• BRIEF
Your answer must consist of exactly the lines below, starting with the line with "[OFR2] RuPt in" and going on through the line with "ScHfIr2, (100) film, about", and nothing else.

Stored data:
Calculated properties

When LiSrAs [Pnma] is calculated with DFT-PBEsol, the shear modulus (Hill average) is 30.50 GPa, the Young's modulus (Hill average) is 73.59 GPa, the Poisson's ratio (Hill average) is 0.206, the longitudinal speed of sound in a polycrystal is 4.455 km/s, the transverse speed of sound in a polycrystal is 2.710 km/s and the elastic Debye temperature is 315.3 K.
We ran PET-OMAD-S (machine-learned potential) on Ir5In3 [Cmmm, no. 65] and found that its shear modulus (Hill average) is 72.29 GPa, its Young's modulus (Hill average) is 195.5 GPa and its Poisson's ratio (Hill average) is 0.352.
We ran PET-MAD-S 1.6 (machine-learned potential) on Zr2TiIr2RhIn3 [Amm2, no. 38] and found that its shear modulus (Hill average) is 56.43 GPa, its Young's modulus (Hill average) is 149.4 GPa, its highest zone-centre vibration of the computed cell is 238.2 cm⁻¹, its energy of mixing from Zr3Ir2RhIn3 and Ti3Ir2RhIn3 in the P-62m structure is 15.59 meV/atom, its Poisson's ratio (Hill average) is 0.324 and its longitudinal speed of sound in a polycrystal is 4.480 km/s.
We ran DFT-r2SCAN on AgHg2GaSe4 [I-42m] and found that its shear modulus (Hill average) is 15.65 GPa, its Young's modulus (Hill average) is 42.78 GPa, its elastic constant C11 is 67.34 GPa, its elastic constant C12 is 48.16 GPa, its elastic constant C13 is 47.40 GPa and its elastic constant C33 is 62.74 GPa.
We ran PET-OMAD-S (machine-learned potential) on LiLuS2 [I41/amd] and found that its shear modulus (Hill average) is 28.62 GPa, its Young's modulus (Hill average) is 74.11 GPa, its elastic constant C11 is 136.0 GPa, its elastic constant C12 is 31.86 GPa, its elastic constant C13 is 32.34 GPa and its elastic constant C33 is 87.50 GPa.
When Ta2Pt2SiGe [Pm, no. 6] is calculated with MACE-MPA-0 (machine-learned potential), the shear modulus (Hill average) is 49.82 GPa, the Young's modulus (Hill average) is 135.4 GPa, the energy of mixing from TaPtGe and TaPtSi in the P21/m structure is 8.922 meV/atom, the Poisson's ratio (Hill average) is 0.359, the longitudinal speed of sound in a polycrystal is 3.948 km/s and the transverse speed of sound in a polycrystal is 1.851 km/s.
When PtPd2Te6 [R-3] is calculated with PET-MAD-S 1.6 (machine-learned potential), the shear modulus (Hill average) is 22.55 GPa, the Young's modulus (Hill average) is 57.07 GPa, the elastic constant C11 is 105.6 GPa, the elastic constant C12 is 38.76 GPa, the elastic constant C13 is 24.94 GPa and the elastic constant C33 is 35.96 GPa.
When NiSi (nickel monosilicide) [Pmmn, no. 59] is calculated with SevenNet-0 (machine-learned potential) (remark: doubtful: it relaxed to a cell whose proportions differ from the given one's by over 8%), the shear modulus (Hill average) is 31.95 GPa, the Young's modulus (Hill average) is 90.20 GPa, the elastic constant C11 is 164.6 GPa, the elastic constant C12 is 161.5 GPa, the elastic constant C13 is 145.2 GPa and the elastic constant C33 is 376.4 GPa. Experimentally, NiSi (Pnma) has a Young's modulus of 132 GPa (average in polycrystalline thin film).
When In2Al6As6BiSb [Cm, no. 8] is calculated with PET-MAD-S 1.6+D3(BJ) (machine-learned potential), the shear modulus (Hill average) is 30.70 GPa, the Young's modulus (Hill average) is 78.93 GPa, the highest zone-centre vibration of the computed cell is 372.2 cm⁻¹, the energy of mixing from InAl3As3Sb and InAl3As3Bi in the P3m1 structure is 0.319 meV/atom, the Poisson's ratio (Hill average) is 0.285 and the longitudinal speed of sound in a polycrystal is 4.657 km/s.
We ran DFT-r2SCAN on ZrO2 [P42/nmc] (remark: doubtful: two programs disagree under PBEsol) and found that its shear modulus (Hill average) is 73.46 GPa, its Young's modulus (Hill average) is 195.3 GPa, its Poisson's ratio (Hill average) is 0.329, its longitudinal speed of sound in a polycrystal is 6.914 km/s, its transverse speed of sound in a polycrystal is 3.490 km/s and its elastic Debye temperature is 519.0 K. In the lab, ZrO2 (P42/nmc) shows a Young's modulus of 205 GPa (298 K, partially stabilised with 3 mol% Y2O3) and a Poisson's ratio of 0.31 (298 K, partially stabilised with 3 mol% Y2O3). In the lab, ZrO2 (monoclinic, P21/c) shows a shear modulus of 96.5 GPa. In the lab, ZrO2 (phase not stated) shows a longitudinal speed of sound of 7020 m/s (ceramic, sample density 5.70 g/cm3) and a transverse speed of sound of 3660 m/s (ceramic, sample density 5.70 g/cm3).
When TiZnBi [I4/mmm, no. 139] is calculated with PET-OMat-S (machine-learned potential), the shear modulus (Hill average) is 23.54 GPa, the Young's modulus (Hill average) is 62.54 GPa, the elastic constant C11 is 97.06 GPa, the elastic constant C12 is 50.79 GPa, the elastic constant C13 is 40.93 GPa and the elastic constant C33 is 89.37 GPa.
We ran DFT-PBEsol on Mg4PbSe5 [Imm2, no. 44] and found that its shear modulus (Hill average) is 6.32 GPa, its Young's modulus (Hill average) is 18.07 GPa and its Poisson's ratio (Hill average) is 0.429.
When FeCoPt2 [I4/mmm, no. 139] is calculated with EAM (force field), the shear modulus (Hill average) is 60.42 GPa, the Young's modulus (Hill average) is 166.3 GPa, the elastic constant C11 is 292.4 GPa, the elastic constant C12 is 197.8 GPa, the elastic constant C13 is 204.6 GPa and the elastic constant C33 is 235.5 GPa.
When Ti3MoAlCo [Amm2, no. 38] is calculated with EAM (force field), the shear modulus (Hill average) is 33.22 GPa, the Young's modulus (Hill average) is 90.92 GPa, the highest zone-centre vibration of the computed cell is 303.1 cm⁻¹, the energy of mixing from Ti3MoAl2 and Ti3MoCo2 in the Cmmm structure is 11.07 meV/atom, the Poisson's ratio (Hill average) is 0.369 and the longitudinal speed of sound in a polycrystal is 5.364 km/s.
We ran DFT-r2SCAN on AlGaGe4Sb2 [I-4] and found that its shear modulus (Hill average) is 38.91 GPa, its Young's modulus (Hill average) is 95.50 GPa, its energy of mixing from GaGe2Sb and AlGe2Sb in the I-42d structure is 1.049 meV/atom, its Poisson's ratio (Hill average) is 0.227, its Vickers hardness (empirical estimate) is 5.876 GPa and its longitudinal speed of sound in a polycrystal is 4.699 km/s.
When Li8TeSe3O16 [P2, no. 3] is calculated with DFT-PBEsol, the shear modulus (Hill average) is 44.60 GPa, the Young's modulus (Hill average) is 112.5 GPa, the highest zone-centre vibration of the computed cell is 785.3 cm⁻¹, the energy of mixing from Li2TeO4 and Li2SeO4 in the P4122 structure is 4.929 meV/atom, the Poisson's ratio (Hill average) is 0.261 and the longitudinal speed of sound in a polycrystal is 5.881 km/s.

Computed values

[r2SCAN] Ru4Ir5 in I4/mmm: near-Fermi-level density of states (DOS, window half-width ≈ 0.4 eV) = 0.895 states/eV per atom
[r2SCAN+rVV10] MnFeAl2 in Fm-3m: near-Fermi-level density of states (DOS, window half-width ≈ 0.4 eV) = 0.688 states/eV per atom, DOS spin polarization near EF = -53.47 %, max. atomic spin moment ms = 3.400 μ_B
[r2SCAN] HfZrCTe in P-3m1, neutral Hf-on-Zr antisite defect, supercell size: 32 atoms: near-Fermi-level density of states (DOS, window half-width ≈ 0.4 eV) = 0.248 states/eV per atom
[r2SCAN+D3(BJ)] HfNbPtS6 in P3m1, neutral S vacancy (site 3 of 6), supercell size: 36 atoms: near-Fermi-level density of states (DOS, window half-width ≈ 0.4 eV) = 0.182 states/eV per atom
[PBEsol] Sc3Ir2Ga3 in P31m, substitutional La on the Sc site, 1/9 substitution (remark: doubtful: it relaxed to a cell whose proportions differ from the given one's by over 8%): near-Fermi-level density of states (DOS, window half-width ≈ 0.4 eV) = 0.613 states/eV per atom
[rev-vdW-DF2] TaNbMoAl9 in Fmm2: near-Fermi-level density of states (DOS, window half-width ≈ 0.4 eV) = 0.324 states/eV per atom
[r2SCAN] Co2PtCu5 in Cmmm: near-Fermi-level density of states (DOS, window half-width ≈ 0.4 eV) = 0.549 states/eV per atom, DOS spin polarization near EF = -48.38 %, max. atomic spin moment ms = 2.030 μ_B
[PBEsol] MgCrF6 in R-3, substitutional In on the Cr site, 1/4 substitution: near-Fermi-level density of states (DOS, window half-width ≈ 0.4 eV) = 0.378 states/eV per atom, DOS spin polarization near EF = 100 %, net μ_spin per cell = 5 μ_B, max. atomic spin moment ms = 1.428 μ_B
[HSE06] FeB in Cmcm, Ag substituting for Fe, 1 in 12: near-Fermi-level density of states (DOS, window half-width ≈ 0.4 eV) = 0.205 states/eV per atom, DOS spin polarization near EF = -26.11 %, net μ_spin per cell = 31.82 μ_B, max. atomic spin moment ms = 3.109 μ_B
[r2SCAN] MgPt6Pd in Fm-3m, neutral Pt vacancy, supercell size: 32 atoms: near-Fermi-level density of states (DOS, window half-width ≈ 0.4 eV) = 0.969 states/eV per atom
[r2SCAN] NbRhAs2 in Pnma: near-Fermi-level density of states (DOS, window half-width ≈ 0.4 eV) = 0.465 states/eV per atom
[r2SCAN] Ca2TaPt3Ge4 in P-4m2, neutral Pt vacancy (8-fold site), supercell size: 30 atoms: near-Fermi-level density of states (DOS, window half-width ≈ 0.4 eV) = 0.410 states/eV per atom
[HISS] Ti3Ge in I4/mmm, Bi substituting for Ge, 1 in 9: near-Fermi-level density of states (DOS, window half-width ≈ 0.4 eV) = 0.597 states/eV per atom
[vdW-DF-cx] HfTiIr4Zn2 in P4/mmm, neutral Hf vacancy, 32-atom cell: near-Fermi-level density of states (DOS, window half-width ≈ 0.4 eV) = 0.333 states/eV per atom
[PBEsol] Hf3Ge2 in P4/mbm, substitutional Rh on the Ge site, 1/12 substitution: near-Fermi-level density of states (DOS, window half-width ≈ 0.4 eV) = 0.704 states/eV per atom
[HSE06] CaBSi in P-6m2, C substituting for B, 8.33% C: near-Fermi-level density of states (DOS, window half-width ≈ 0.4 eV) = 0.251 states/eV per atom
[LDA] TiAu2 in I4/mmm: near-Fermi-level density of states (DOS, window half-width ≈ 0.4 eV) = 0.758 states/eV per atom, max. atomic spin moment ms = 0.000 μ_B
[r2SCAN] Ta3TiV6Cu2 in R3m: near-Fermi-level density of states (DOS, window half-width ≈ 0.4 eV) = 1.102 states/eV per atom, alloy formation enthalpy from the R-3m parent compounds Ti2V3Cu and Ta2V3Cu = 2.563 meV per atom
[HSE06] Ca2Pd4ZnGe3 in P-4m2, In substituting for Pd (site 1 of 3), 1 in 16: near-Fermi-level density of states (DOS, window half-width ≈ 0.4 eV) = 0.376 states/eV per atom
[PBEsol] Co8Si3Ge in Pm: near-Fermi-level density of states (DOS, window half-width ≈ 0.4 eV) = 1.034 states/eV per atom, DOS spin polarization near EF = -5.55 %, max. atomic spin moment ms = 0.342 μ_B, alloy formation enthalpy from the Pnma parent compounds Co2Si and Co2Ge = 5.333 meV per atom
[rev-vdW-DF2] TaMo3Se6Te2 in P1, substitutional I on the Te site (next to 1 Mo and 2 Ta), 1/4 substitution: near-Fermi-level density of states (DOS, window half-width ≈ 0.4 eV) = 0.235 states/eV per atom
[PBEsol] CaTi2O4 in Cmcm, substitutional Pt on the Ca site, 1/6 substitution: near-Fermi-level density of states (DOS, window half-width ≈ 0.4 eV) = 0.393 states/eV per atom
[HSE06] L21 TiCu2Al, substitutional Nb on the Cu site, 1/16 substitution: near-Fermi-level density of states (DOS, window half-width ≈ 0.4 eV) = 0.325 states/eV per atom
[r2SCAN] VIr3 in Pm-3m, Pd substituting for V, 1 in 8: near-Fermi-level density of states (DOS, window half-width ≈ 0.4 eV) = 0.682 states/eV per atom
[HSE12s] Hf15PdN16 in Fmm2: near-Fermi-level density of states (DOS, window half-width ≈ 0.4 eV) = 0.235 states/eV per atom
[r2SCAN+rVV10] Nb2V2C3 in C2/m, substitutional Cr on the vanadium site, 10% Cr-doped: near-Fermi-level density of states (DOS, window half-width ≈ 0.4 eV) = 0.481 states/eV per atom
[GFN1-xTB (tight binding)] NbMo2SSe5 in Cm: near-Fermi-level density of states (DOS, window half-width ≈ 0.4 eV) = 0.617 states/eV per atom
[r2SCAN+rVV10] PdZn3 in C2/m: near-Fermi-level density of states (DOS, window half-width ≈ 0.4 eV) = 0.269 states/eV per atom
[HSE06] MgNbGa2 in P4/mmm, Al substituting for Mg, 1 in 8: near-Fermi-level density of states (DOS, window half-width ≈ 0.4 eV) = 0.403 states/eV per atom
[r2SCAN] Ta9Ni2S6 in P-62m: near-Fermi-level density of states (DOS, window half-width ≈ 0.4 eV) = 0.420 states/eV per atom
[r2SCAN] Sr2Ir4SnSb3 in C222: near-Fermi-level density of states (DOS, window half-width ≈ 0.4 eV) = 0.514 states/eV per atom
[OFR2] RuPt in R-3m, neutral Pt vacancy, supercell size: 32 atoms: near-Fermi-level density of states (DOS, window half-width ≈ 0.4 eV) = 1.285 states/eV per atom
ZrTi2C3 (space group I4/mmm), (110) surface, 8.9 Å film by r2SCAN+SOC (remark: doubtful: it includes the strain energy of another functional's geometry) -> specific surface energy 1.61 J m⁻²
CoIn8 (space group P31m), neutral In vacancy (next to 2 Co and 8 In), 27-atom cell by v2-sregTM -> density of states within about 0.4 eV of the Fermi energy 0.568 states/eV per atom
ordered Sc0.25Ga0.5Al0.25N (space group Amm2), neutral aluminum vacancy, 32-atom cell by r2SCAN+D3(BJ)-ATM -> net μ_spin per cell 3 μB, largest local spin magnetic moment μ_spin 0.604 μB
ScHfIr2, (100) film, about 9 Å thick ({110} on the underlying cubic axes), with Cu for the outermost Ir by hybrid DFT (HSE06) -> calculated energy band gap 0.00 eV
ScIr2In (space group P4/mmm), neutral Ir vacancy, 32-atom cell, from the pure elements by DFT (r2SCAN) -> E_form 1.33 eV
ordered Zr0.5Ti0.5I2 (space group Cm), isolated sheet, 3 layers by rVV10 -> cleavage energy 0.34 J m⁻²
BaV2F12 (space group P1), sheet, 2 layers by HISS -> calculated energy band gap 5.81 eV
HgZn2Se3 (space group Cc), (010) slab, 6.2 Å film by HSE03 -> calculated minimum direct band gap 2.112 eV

• EXERCISE ANSWER
[OFR2] RuPt in R-3m, neutral Pt vacancy, supercell size: 32 atoms: near-Fermi-level density of states (DOS, window half-width ≈ 0.4 eV) = 1.285 states/eV per atom
ZrTi2C3 (space group I4/mmm), (110) surface, 8.9 Å film by r2SCAN+SOC (remark: doubtful: it includes the strain energy of another functional's geometry) -> specific surface energy 1.61 J m⁻²
CoIn8 (space group P31m), neutral In vacancy (next to 2 Co and 8 In), 27-atom cell by v2-sregTM -> density of states within about 0.4 eV of the Fermi energy 0.568 states/eV per atom
ordered Sc0.25Ga0.5Al0.25N (space group Amm2), neutral aluminum vacancy, 32-atom cell by r2SCAN+D3(BJ)-ATM -> net μ_spin per cell 3 μB, largest local spin magnetic moment μ_spin 0.604 μB
ScHfIr2, (100) film, about 9 Å thick ({110} on the underlying cubic axes), with Cu for the outermost Ir by hybrid DFT (HSE06) -> calculated energy band gap 0.00 eV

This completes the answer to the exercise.